• **WHAT IS NEEDED**: Please copy each line of the records below that holds the word "estimate".

*** Begin section ***

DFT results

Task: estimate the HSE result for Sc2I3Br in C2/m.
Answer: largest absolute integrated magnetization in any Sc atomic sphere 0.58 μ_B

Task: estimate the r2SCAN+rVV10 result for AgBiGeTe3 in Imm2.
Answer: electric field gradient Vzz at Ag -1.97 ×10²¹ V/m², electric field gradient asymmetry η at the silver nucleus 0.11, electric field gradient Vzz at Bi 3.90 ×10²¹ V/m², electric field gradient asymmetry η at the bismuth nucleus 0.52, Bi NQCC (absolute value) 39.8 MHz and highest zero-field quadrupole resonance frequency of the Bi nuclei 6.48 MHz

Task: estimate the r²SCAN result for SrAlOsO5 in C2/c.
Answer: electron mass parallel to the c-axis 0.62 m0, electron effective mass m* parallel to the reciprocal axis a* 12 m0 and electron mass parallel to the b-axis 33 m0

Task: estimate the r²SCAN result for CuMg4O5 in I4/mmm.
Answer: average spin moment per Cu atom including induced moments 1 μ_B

*** End section ***

• **RESPONSE**:
Task: estimate the HSE result for Sc2I3Br in C2/m.
Task: estimate the r2SCAN+rVV10 result for AgBiGeTe3 in Imm2.
Task: estimate the r²SCAN result for SrAlOsO5 in C2/c.
Task: estimate the r²SCAN result for CuMg4O5 in I4/mmm.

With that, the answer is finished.